_TASK GOAL_
Your answer should be every line with the word "velocity", copied from the data below.

[[ RECORDS SUPPLIED, beginning ]]

1. Si0.5Ge0.5(100)-(2×1), with one H on each dimer atom, then modified (H replaced by F: 4.9 per nm²), recoil ejection of SiF3 from the surface, recoil: 4.057 eV to whole SiF₃, direction: outward normal, surface attachment: 1 Si-Ge bond, depth of group's Si below highest atom: 0.89 Å, cell: 1.22 nm², temperature: 0 K, one trajectory: r²SCAN molecular dynamics ΔE_pot at 17.8 fs 0.60 eV, ΔE_pot at 37.3 fs 1.42 eV, ΔE_pot at 59.8 fs 2.12 eV, ΔE_pot at 91.3 fs 2.82 eV, ΔE_pot at 133.3 fs 3.32 eV
2. aqueous Si–Ge oxidation reaction between H₂O₂ and the SiH(SiH₃)₂–GeH₃ molecular cluster model of SiGe, with 3 extra water molecules treated explicitly, 1 mol L⁻¹ etchant, oxidation via a multistep mechanism: ωB97M-V/C-PCM//B3LYP-D4 (remark: this method missed its lab check; the change with temperature is unreliable; ωB97M-V's barriers for Ge and SiGe are far above those from measured etch rates) common logarithm of the transition-state theory (TST) rate per bond per second in 1 molar etchant at 80 °C -10.2
3. O₂ molecule at an interstitial site in amorphous InGaZnO with an In:Ga:Zn ratio of 1:3:6, mean over sites next to voids: DFT (r2SCAN) (remark: a learned potential made the glass; not checked against measurements, and a related check on crystals missed) charge-state transition level (0/2-) under the CBM 0.50 eV, charge-state transition level (0/1-) under the CBM 0.50 eV, charge-state transition level (1-/2-) under the CBM 0.49 eV
4. a 4-layer stack of WS2 in AbA BcB AbA BaB stacking, sites lettered from the bottom, anions in capitals: optB86b-vdW (remark: not checked against measurements) interlayer distance between the facing atomic planes of layers 1 and 2 from the bottom 3.066 angstrom, interlayer distance between the facing atomic planes of layers 2 and 3 from the bottom 3.064 angstrom, interlayer distance between the facing atomic planes of layers 3 and 4 from the bottom 3.074 angstrom
5. a free-standing (010) film of 6 cation layers cut from monoclinic (P21/c) Hf0.5Zr0.5O2, Hf and Zr in alternate planes, with 1 HF taken up on each face per 27 Å² cell: r²SCAN on r²SCAN+rVV10 geometries (remark: not checked against measurements) surface energy (mean of both faces, relative to the crystal and free HF at 0 K) 0.3 J m-2, ΔE vs. bulk m-phase (P21/c) and free HF at 0 K 84.7 meV per cation, E_ads per HF on the clean slab (negative if exothermic) -1.920 eV
6. LiLaSn2 (Cmcm), r2SCAN structure, axes c < a < b: r²SCAN with spin–orbit coupling Fermi velocity averaged over the Fermi surface 6.58 ×10⁵ m/s
7. Zr(NMe2)4 adsorbed on fluorinated monoclinic HfO2(-111), with 18.3 F per nm², coverage 0.76 per nm², intact: r²SCAN+rVV10 (remark: not checked against measurements; the surface is metastable, as it has a lower form; a bond of the surface opens) adsorption energy E_ads (negative = exothermic) -2.81 eV
8. Si-doped InGaZnO₄ (R3m, 25% of In sites substituted, 3.1×10²¹ cm⁻³), Ga and Zn ordered into separate layers, periodic impurities in the neutral charge state, lattice vectors from r2SCAN before doping, SOC off: HSE06 on r²SCAN geometries (remark: this method missed its lab check) height of the Fermi level above the valence band top 4.461 eV, blue shift of the absorption edge 1.471 eV, optical m* for n-type carriers 0.663 m_e, ω_p (unscreened) 2.53 eV
9. BN (boron nitride) (F4̄3m), point defect In_B, charge state 0, 1×10²⁰ defects per cm³: r²SCAN + T-matrix and Boltzmann transport (remark: this method missed its lab check) average phonon-defect scattering rate at 3 THz 3.8 ns⁻¹, average phonon-defect scattering rate at 4 THz 33 ns⁻¹, average phonon-defect scattering rate at 6 THz 500 ns⁻¹, average phonon-defect scattering rate at 8 THz 82 ns⁻¹, average phonon-defect scattering rate at 12 THz 73 ns⁻¹, average phonon-defect scattering rate at 16 THz 110 ns⁻¹
10. bare (111)-oriented iridium surface, C atom (in C8H13Pt; bonded to 3 H and C) of the adsorbed product of the step Pt(MeCp)Me3 → Pt(MeCp)Me2* + Me*, 0.98 nm⁻² coverage: RPBE ΔSCF on r²SCAN+rVV10 geometries (remark: not checked against measurements; the product may have lower forms) core-level C 1s binding-energy shift (relative to C bonded to 3 H and C in gaseous Pt(MeCp)Me3, after adding the adsorbate-free surface's work function) -0.99 eV
11. an isolated pair of neutral Zn and Ga atoms, lowest electronic state found, head-on collision, by centre-of-mass energy: scalar-relativistic MP2 (remark: not checked against measurements) distance of closest approach at 1 eV 1.982 angstrom, distance of closest approach at 3 eV 1.782 angstrom, distance of closest approach at 10 eV 1.516 angstrom, distance of closest approach at 30 eV 1.256 angstrom, distance of closest approach at 100 eV 1.002 angstrom, distance of closest approach at 300 eV 0.788 angstrom
12. formation of the loosely bound complex InF₂(C₂H₄)⁻ and a free F atom by DEA to InF₃(C₂H₄) in the gas phase: r²SCAN-D4//ωB97X-D3(BJ) (remark: not checked against measurements) thermochemical threshold at 0 K 1.77 eV
13. the aqueous cleavage of the Si-N bond of Si(NH2)3-N(CH3)SiH3 (a cluster model of SiCN) by acid hydrolysis with H3O⁺, 3 further explicit waters, etchant at 1 mol/L, associative path: ωB97M-V/SMD//B3LYP-D4 (remark: this method missed its lab check; probably overstates the barrier, as another protonated group would leave first; ωB97M-V's Si-N barriers are far below those from measured etch rates) Gibbs energy of activation at 25 °C taken as the largest increase from the reactants or any preceding minimum 69.6 kJ mol⁻¹, common logarithm of the transition-state theory (TST) rate per bond per second in 1 molar etchant at 25 °C 0.6
14. C14 Laves phase Au₂K, structure optimized with r2SCAN: r²SCAN with spin–orbit coupling Fermi velocity averaged over the Fermi surface 9.19 ×10⁵ m/s
15. an interstitial O2 molecule in amorphous In-Zn oxide (In:Zn = 1:5), at a site beside a void where it rests at charge 0 as a triplet O2 molecule, with O bonded to In at 2.62 Å, and O bonded to Zn at 2.44 Å, Fermi level at the conduction band minimum, against O2 gas: HISS (remark: a learned potential made the glass; not checked against measurements, and a related check on crystals missed; without dispersion; one site in one model; includes a lasting rearrangement of the glass) defect formation energy, q = -1 -1.06 eV, defect formation energy, q = -2 -2.04 eV
16. reaction Ru(Me-amd)2* + O* → Ru(Me-amd)* + CH3NC(CH3)(O)NCH3* on Ru(0001), Me-amd: N,N'-dimethylacetamidinate: RPBE//rev-vdW-DF2 (remark: this method puts whole depositions too far uphill) energy change of the surface reaction, each species adsorbed on its own 0.88 eV
17. gaseous AlCpCl2: ωB97X-D3(BJ) total dipole moment 4.17 D
18. YAG (yttrium aluminum garnet) (Ia3̄d), point defect W_Al, substitutional site 16a, coordination number 6 with O ligands, mean bond length at the site 1.92 Å: DFT (r2SCAN) Q_Bader(W), q = +3 3.23 e, Q_Bader(W), q = +2 2.87 e, Q_Bader(W), q = +1 2.44 e, Q_Bader(W), q = 0 1.96 e, Q_Bader(W), q = -1 1.70 e
19. Al3Ta (I4/mmm), Ta on Al's site, the 2b Al site, D022 structure: r²SCAN + dilute-defect thermodynamics (remark: not checked against measurements) low-T effective defect formation energy, E_f^eff, for the on-stoichiometry crystal 1.41 eV
20. NbCl₅ bound to hydroxylated monoclinic ZrO₂(1̄11), areal density of bridging OH 4.5/nm², adsorbed as the whole molecule, 0.75 per square nanometre: ωB97M-V//r²SCAN+rVV10 (remark: not checked against measurements; a bond of the surface opens) adsorption energy E_ads (negative = exothermic) -3.17 eV
21. OsSi (osmium monosilicide) (Pm3̄m), point defect O_Si: DFT (r2SCAN) ΔV_rel, 216-site supercell -0.9 Å³, distance from the point-defect atom to the closest osmium atom 2.02 angstrom, off-centre displacement of the O defect atom from its site 0.54 angstrom, Bader net charge of the oxygen atom forming the defect -0.90 e
22. gaseous MoCl3(NCMe), name: (acetonitrile)trichloromolybdenum: r²SCAN-D4//ωB97X-D3(BJ) electronic energy of the S = 1/2 state relative to the S = 3/2 state 0.27 eV
23. Si(100)-(2×1) with the dangling bond of each dimer atom saturated by H, band of the bend of SiH bonded to three Si (4 modes per cell) at the reacting site after the step Si-H* + Hf(NEtMe)4 → Si-Hf(NEtMe)3* + HNEtMe, lateral cell size 1.2 nm²: rev-vdW-DF2 (remark: not checked against measurements; the product may have lower forms) IR intensity per cell with the field normal to the surface 0.4 km/mol
24. tetragonal (P42/nmc) ZrO₂:Ga with Ga at a cation-site fraction of 6.25% and compensating V_O at an O-site fraction of 1.56%, epitaxially strained to the (111) plane of the polar phase at +2% biaxial strain, in its own lowest-energy orientation, single Zr₃₀Ga₂O₆₃ SQS: DFT-PBEsol (remark: the same calculation in r2SCAN+rVV10 missed its lab check; the tetragonal cell is distorted, and is tetragonal only on average; linear only in small fields) average low-frequency dielectric constant at constant strain 50.6, out-of-plane static permittivity at fixed strain, fourfold axis about 55° from the film normal 36.0, lowest principal static dielectric constant at constant strain 20.6, intermediate principal static κ at fixed strain 48.9, largest principal static dielectric constant at fixed strain 82.3
25. Pca2₁ HfO₂ with an uncompensated oxygen-vacancy concentration of 1.56% of the O sublattice, (001) film at -2% biaxial strain, Hf32O63 cell, uniform polarization reversal through the tetragonal structure: DFT (r2SCAN) (remark: not checked against measurements) polarization switching barrier 85.2 meV per formula unit, energy offset of the reversed-polarization state from the starting state, without dopant migration 0.0 meV per formula unit, spontaneous polarization P_s (half the switched charge along c) 59.0 μC/cm²
26. Co (0001), bare, bis(ethylcyclopentadienyl)ruthenium adsorbed on a full inhibitor layer of (dimethylamino)trimethylsilane (bound by SiMe3(NMe2) → SiC5H14N* + ½ H2; 2.0 per nm²), less one molecule per cell,, at a gas pressure of 10 Pa, in a 1.47 nm² simulation cell: transition-state theory on rev-vdW-DF2//r²SCAN+rVV10 (remark: not checked against measurements; with estimated vibrations) log10 of the equilibrium fractional coverage by the intact molecule at 250 °C, ignoring reactions -4.3
27. bare GaN(10-10), Mo atom (in ClMoO2; bonded to 2 O and Cl, and to 2 N and Ga of the surface) of the adsorbed product of the step MoO2Cl2 → MoO2Cl* + Cl*, coverage 1.01 per nm²: PBEsol ΔSCF on r²SCAN+rVV10 geometries (remark: its lab check passed, but had no case like this; its calibration, in a metal, may not carry over; the product may have lower forms; less sure, as electrons probably drifted into a level that the hole pulls down; functionals disagree widely; less sure for a transition metal in a compound) E_B(Mo 3d5/2) (adsorbate-free surface E_vac = 0, calibrated to one experimental line) 236.23 eV
28. α-quartz silicon dioxide (P3₂21), nearest-neighbor Hᵢ–Al_Si pair, charge -1, spin 1/2, about C1 symmetry, nucleus: O with 2 Si at 1.60 to 1.63 Å, 2.41 Å from the atom with the most spin: r²SCAN on HSE06 geometries (remark: this charge is never the stable one) eQV_zz/h at the ¹⁷O nucleus -5.22 MHz, Voronoi spin population of the atom 0.023 electrons
29. W(CO)₆ adsorbed on the bare (110) facet of W, adsorbed as the whole molecule, 0.88 per square nanometre: r²SCAN+rVV10 (remark: partly dissociated, with a bond stretched by over 18%; at best metastable, as a reacted form is lower in r2SCAN+rVV10) shortest bond length between adsorbate W and surface W 2.71 angstrom, closest bonding distance of adsorbate C to surface W 2.02 angstrom, closest bonding distance of adsorbate O to surface W 2.10 angstrom, largest change in d(W–C) from the free to the adsorbed molecule 0.539 angstrom, largest change in d(C–O) from the free to the adsorbed molecule 0.240 angstrom
30. NiSi (Pnma), Au migration by the vacancy mechanism, on Si's site, paired with a vacancy of Si, axes b < a < c: DFT (r2SCAN) (remark: this method missed its lab check) activation energy of diffusion at a fixed vacancy concentration 1.40 eV
31. the gas-phase reaction Al(OtBu)3 + H2S → Al(OtBu)2(SH) + tBuOH: PBE0-D3(BJ) imaginary frequency of the transition state (absolute value) 664 cm-1, S···H separation in the TS structure for the bond undergoing scission 1.509 angstrom, Al···O separation in the TS structure for the bond undergoing scission 1.780 angstrom, interatomic distance between oxygen and hydrogen in the transition state, for the bond that forms 1.415 angstrom, interatomic distance between aluminum and sulfur in the transition state, for the bond that forms 2.450 angstrom
32. isolated neutral Ge–I atom pair, lowest potential curve found, separated-atom asymptote set to zero: scalar-relativistic PBE0 (remark: not checked against measurements) V(r = 0.7 Å) 819.1 eV, V(r = 0.8 Å) 498.8 eV, V(r = 0.9 Å) 305.4 eV, V(r = 1 Å) 191.6 eV, V(r = 1.1 Å) 123.9 eV, V(r = 1.2 Å) 81.89 eV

[[ RECORDS SUPPLIED, end ]]

_EXERCISE SOLUTION_
6. LiLaSn2 (Cmcm), r2SCAN structure, axes c < a < b: r²SCAN with spin–orbit coupling Fermi velocity averaged over the Fermi surface 6.58 ×10⁵ m/s
14. C14 Laves phase Au₂K, structure optimized with r2SCAN: r²SCAN with spin–orbit coupling Fermi velocity averaged over the Fermi surface 9.19 ×10⁵ m/s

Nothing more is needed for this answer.